> _TASK DIRECTIONS_: Within the listing below, the lines to output run from the one containing "Y -10.834 8.442 8.264" through the one containing "O -7.327 4.482 10.279"; copy them exactly and nothing else.
BEGIN
Cl -9.134 10.242 24.533
Cl -5.485 10.083 24.615
O -10.906 7.074 26.749
O -3.66 1.958 26.796
O -3.843 4.983 26.806
O -0.233 2.191 26.949
O -7.492 7.3 26.926
Y -13.139 0.748 27.018
Y -5.836 5.913 26.987
O -14.491 6.584 27.012
O -7.222 1.496 27.146
Y -1.922 0.662 27.202
Y -9.193 5.804 27.235
Y -1.919 5.944 27.246
O -11.172 10.123 27.205
Y -9.18 0.735 27.256
Y -5.286 0.631 27.409
O -10.833 4.304 27.386
Y -12.549 5.796 27.432
O -3.537 9.461 27.45
O -7.322 4.542 27.479
O -0.092 9.704 27.573
Y -3.554 3.29 28.564
Y -10.819 8.437 28.598
O -1.678 4.539 28.838
O -12.757 1.672 28.939
O -9.403 2.107 28.895
O -5.43 6.747 28.898
O -2.116 7.256 28.894
O -8.898 9.641 28.885
Y -7.335 2.921 28.958
Y -0.124 2.934 29.015
Y -7.377 8.052 29.014
Y -0.057 8.08 28.986
O -12.575 7.229 29.134
O -2.059 1.698 29.178
O -5.288 2.093 29.153
O -13.139 4.503 29.18
O -9.301 6.785 29.165
O -5.856 9.618 29.182
Y -11.228 3.271 29.295
Y -3.944 8.43 29.314
O -7.32 4.484 30.617
O -0.05 9.621 30.624
Y -9.405 0.631 30.701
O -3.887 4.293 30.671
Y -2.132 5.772 30.704
O -11.165 9.429 30.679
Y -5.537 0.697 30.949
O -10.847 4.793 30.884
O -3.574 9.938 30.895
Y -12.831 0.673 30.953
O -7.512 1.701 31.004
Y -12.808 5.833 30.958
Y -5.552 5.802 30.961
O -0.236 6.841 31.005
Y -1.702 0.728 31.202
O -14.503 2.202 31.183
Y -8.971 5.859 31.21
O -7.215 7.341 31.173
O -11.047 1.991 31.284
O -3.768 7.131 31.284
Y -7.158 3.248 32.595
Y -14.432 8.392 32.595
O -13.039 4.397 32.706
O -1.809 4.865 32.718
O -5.764 9.541 32.706
O -9.084 10.009 32.718
O -5.24 2.014 32.755
O -12.514 7.158 32.755
Y -11.003 3.551 32.862
Y -3.731 3.614 32.865
Y -3.729 8.694 32.862
Y -11.005 8.758 32.865
O -2.22 2.013 32.975
O -8.971 4.399 33.022
O -5.652 4.87 33.009
O -9.495 7.156 32.975
O -1.696 9.543 33.022
O -12.926 10.014 33.009
Y -0.304 3.244 33.133
Y -7.579 8.387 33.133
Y -5.758 0.714 34.518
O -10.96 2.004 34.462
O -7.524 2.195 34.547
Y -13.032 5.857 34.518
O -3.686 7.148 34.462
O -0.25 7.338 34.547
O -14.496 1.707 34.719
O -7.222 6.851 34.719
Y -9.188 0.677 34.785
Y -1.913 0.675 34.785
Y -9.187 5.819 34.785
Y -1.914 5.821 34.785
O -11.156 4.79 34.853
O -3.882 9.934 34.853
O -3.578 4.302 35.022
O -10.852 9.446 35.022
Y -12.618 0.64 35.051
O -0.145 4.492 35.106
Y -5.344 5.784 35.051
O -7.419 9.636 35.106
Y -10.799 3.252 36.437
Y -3.524 8.396 36.437
O -2.13 2.096 36.549
O -9.404 7.24 36.549
O -5.45 1.628 36.561
O -8.881 4.481 36.595
O -12.724 6.771 36.561
O -1.606 9.625 36.595
Y -7.371 2.882 36.705
Y -0.099 2.948 36.707
Y -0.096 8.026 36.705
Y -7.373 8.092 36.707
O -5.862 4.483 36.817
O -13.137 9.627 36.817
O -9.293 1.63 36.851
O -12.613 2.102 36.864
O -2.018 6.774 36.851
O -5.339 7.246 36.864
Y -3.943 3.251 36.975
Y -11.217 8.395 36.975
O -0.05 4.495 38.305
O -7.325 9.639 38.305
Y -2.118 0.634 38.36
O -11.16 4.302 38.392
Y -9.392 5.778 38.36
O -3.885 9.445 38.392
Y -12.825 0.68 38.627
Y -5.549 0.676 38.627
O -3.584 4.793 38.558
Y -12.823 5.82 38.627
Y -5.551 5.824 38.627
O -10.858 9.936 38.558
O -0.246 1.707 38.698
O -7.52 6.851 38.698
Y -8.981 0.718 38.892
O -3.776 2.002 38.947
O -7.215 2.195 38.862
Y -1.706 5.862 38.892
O -11.05 7.146 38.947
O -14.489 7.338 38.862
Y -14.43 3.268 40.282
Y -7.156 8.411 40.282
O -12.509 2.017 40.423
O -5.763 4.38 40.37
O -9.075 4.849 40.388
O -5.234 7.16 40.423
O -13.037 9.524 40.37
O -1.8 9.993 40.388
Y -3.715 3.545 40.548
Y -11.009 3.615 40.532
Y -10.989 8.689 40.548
Y -3.734 8.759 40.532
O -9.496 2.014 40.66
O -1.694 4.413 40.712
O -12.924 4.898 40.722
O -2.222 7.157 40.66
O -8.969 9.556 40.712
O -5.65 10.041 40.722
Y -7.585 3.231 40.784
Y -0.311 8.374 40.784
Y -13.006 0.7 42.177
O -3.665 1.982 42.17
O -0.236 2.171 42.197
Y -5.731 5.843 42.177
O -10.939 7.126 42.17
O -7.51 7.315 42.197
O -7.227 1.723 42.437
O -14.501 6.867 42.437
Y -1.906 0.653 42.481
O -3.883 4.755 42.521
Y -9.181 5.797 42.481
O -11.158 9.899 42.521
Y -9.213 0.665 42.565
Y -1.939 5.809 42.565
O -10.857 4.248 42.695
O -3.582 9.392 42.695
Y -5.356 0.629 42.85
O -7.396 4.488 42.781
Y -12.63 5.773 42.85
O -0.122 9.632 42.781
Y -3.437 3.156 44.058
O -1.589 4.361 44.107
Y -10.711 8.3 44.058
O -8.863 9.505 44.107
O -12.701 1.617 44.171
Y -7.345 2.95 44.236
O -5.427 6.761 44.171
Y -0.071 8.094 44.236
O -9.344 2.198 44.325
Y -0.1 2.848 44.285
O -2.07 7.342 44.325
Y -7.374 7.992 44.285
O -1.931 1.567 44.48
O -5.365 2.304 44.528
Y -11.294 3.131 44.498
O -13.051 4.39 44.476
O -9.206 6.711 44.48
O -12.639 7.448 44.528
Y -4.019 8.275 44.498
O -5.777 9.534 44.476

The strained slab of Ia-3 Y2O3(110) alone (120 O and 80 Y atoms), relaxed in r2SCAN+rVV10:
200
Lattice="0 10.2876 0 -14.5488 0 0 0 0 30.72" pbc="T T F"
O -3.651 1.953 6.519
O -10.926 7.097 6.52
O -0.205 2.179 6.584
O -7.479 7.322 6.584
Y -13.12 0.745 6.682
O -7.23 1.45 6.712
O -3.881 4.98 6.741
Y -5.846 5.889 6.682
O -14.504 6.595 6.712
O -11.156 10.123 6.742
Y -9.197 0.748 6.935
Y -1.941 0.697 6.879
Y -9.215 5.841 6.879
Y -1.922 5.891 6.935
Y -5.274 0.665 7.095
O -10.824 4.324 7.086
Y -12.548 5.809 7.095
O -3.549 9.467 7.086
O -7.361 4.545 7.157
O -0.086 9.689 7.157
Y -3.56 3.298 8.264
Y -10.834 8.442 8.264
O -1.646 4.517 8.546
O -8.92 9.661 8.546
O -12.744 1.633 8.585
O -9.404 2.101 8.553
Y -7.348 2.937 8.628
O -5.469 6.776 8.585
O -2.129 7.245 8.553
Y -0.074 8.081 8.628
Y -0.11 2.921 8.681
Y -7.384 8.065 8.681
O -2.025 1.666 8.839
O -5.32 2.097 8.819
O -13.134 4.491 8.849
O -9.299 6.81 8.839
O -12.595 7.241 8.819
O -5.86 9.634 8.849
Y -11.227 3.286 8.967
Y -3.953 8.429 8.967
O -7.327 4.482 10.279
O -0.052 9.626 10.279
Y -9.411 0.633 10.379
O -3.895 4.295 10.357
Y -2.137 5.777 10.379
O -11.169 9.439 10.357
Y -12.833 0.669 10.631
Y -5.546 0.695 10.624
O -10.853 4.799 10.556
Y -12.821 5.838 10.624
Y -5.559 5.813 10.631
O -3.578 9.943 10.556
O -7.521 1.706 10.672
O -0.247 6.849 10.672
O -14.498 2.204 10.847
O -7.223 7.347 10.847
Y -1.703 0.724 10.874
O -11.05 1.996 10.947
Y -8.978 5.868 10.874
O -3.776 7.14 10.947
Y -7.163 3.25 12.265
Y -14.437 8.394 12.265
O -5.245 2.016 12.425
O -13.044 4.399 12.376
O -1.814 4.867 12.389
O -12.519 7.159 12.425
O -5.77 9.543 12.376
O -9.089 10.01 12.389
Y -11.009 3.552 12.532
Y -3.736 3.615 12.535
Y -3.734 8.696 12.532
Y -11.011 8.759 12.535
O -2.225 2.014 12.645
O -9.5 7.158 12.645
O -8.976 4.401 12.692
O -5.657 4.872 12.679
O -1.702 9.545 12.692
O -12.931 10.016 12.679
Y -0.309 3.245 12.802
Y -7.584 8.389 12.802
O -10.966 2.006 14.132
O -3.691 7.15 14.132
Y -5.763 0.715 14.188
O -7.529 2.196 14.217
Y -13.037 5.859 14.188
O -0.255 7.34 14.217
O -14.501 1.708 14.389
O -7.227 6.852 14.389
Y -9.193 0.679 14.454
Y -1.918 0.676 14.455
O -11.161 4.792 14.523
Y -9.193 5.82 14.455
Y -1.919 5.822 14.454
O -3.887 9.935 14.523
Y -12.623 0.641 14.721
O -3.583 4.303 14.692
Y -5.349 5.785 14.721
O -10.857 9.447 14.692
O -0.15 4.494 14.776
O -7.424 9.638 14.776
Y -10.804 3.253 16.107
Y -3.53 8.397 16.107
O -5.455 1.629 16.231
O -2.135 2.098 16.218
O -12.729 6.773 16.231
O -9.41 7.242 16.218
O -8.886 4.483 16.265
O -1.612 9.627 16.265
Y -7.376 2.884 16.375
Y -0.104 2.95 16.377
Y -0.102 8.028 16.375
Y -7.378 8.093 16.377
O -9.298 1.631 16.521
O -12.618 2.104 16.534
O -5.867 4.485 16.487
O -2.023 6.775 16.521
O -5.344 7.248 16.534
O -13.142 9.629 16.487
Y -3.948 3.253 16.645
Y -11.222 8.396 16.645
Y -2.123 0.636 18.03
O -0.056 4.496 17.975
Y -9.398 5.779 18.03
O -7.33 9.64 17.975
O -11.165 4.303 18.062
O -3.89 9.447 18.062
O -3.589 4.794 18.228
O -10.863 9.938 18.228
Y -12.831 0.682 18.297
Y -5.554 0.678 18.297
Y -12.829 5.821 18.297
Y -5.556 5.825 18.297
O -0.251 1.708 18.368
O -7.525 6.852 18.368
O -7.22 2.196 18.532
O -14.494 7.34 18.532
Y -8.986 0.719 18.562
O -3.781 2.004 18.617
Y -1.712 5.863 18.562
O -11.055 7.147 18.617
Y -14.435 3.269 19.952
O -5.768 4.382 20.04
Y -7.161 8.413 19.952
O -13.042 9.526 20.04
O -12.514 2.018 20.093
O -9.08 4.851 20.058
O -5.24 7.162 20.093
O -1.805 9.995 20.058
Y -3.72 3.547 20.218
Y -11.014 3.617 20.202
Y -10.994 8.69 20.218
Y -3.74 8.76 20.202
O -9.501 2.015 20.33
O -2.227 7.159 20.33
O -1.7 4.414 20.382
O -12.929 4.899 20.392
O -8.974 9.558 20.382
O -5.655 10.043 20.392
Y -7.59 3.232 20.454
Y -0.316 8.376 20.454
Y -13.011 0.701 21.847
O -3.67 1.984 21.84
Y -5.736 5.845 21.847
O -10.944 7.128 21.84
O -0.241 2.173 21.867
O -7.516 7.317 21.867
O -7.232 1.725 22.106
O -14.507 6.869 22.106
Y -9.218 0.667 22.235
Y -1.912 0.654 22.151
O -3.889 4.757 22.191
Y -9.186 5.798 22.151
Y -1.944 5.811 22.235
O -11.163 9.901 22.191
O -10.862 4.25 22.365
O -3.588 9.393 22.365
Y -5.361 0.63 22.52
O -7.402 4.49 22.451
Y -12.635 5.774 22.52
O -0.127 9.633 22.451
Y -3.442 3.158 23.728
Y -10.716 8.302 23.728
O -12.707 1.619 23.841
O -1.594 4.362 23.777
O -5.432 6.763 23.841
O -8.868 9.506 23.777
Y -7.35 2.952 23.906
Y -0.076 8.096 23.906
O -9.349 2.2 23.995
Y -0.105 2.85 23.955
O -2.075 7.343 23.995
Y -7.38 7.994 23.955
O -1.936 1.569 24.15
O -13.056 4.392 24.146
O -9.211 6.713 24.15
O -5.782 9.536 24.146
O -5.37 2.306 24.198
Y -11.299 3.132 24.168
O -12.644 7.45 24.198
Y -4.024 8.276 24.168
END
> _RESULT OF THIS EXERCISE_:
Y -10.834 8.442 8.264
O -1.646 4.517 8.546
O -8.92 9.661 8.546
O -12.744 1.633 8.585
O -9.404 2.101 8.553
Y -7.348 2.937 8.628
O -5.469 6.776 8.585
O -2.129 7.245 8.553
Y -0.074 8.081 8.628
Y -0.11 2.921 8.681
Y -7.384 8.065 8.681
O -2.025 1.666 8.839
O -5.32 2.097 8.819
O -13.134 4.491 8.849
O -9.299 6.81 8.839
O -12.595 7.241 8.819
O -5.86 9.634 8.849
Y -11.227 3.286 8.967
Y -3.953 8.429 8.967
O -7.327 4.482 10.279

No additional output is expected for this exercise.